### Description of the task:
Reproduce all entries precisely as they are written.

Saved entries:
## MgTaNi2 [No. 123]
ML-r2SCAN results
ε_2 at 633 nm: 14.7

## Rh3Sc2S2 [No. 166]
ML-r2SCAN results
ε_2 at 633 nm: 17.9

## TaNbMoMn [No. 216]
ML-r2SCAN results
ε_2 at 633 nm: 28.1

## LaScNiBi4 [No. 115]
ML-r2SCAN+rVV10 results
ε_2 at 633 nm: 16.1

### The completed task:
## MgTaNi2 [No. 123]
ML-r2SCAN results
ε_2 at 633 nm: 14.7

## Rh3Sc2S2 [No. 166]
ML-r2SCAN results
ε_2 at 633 nm: 17.9

## TaNbMoMn [No. 216]
ML-r2SCAN results
ε_2 at 633 nm: 28.1

## LaScNiBi4 [No. 115]
ML-r2SCAN+rVV10 results
ε_2 at 633 nm: 16.1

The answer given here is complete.